→ What you will do: Make an exact reproduction of all the data.
Dataset excerpt START
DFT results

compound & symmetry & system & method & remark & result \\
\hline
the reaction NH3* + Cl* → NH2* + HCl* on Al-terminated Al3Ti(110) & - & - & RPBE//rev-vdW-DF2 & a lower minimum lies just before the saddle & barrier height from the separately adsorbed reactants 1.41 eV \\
Dataset excerpt END
→ Written response:
DFT results

compound & symmetry & system & method & remark & result \\
\hline
the reaction NH3* + Cl* → NH2* + HCl* on Al-terminated Al3Ti(110) & - & - & RPBE//rev-vdW-DF2 & a lower minimum lies just before the saddle & barrier height from the separately adsorbed reactants 1.41 eV \\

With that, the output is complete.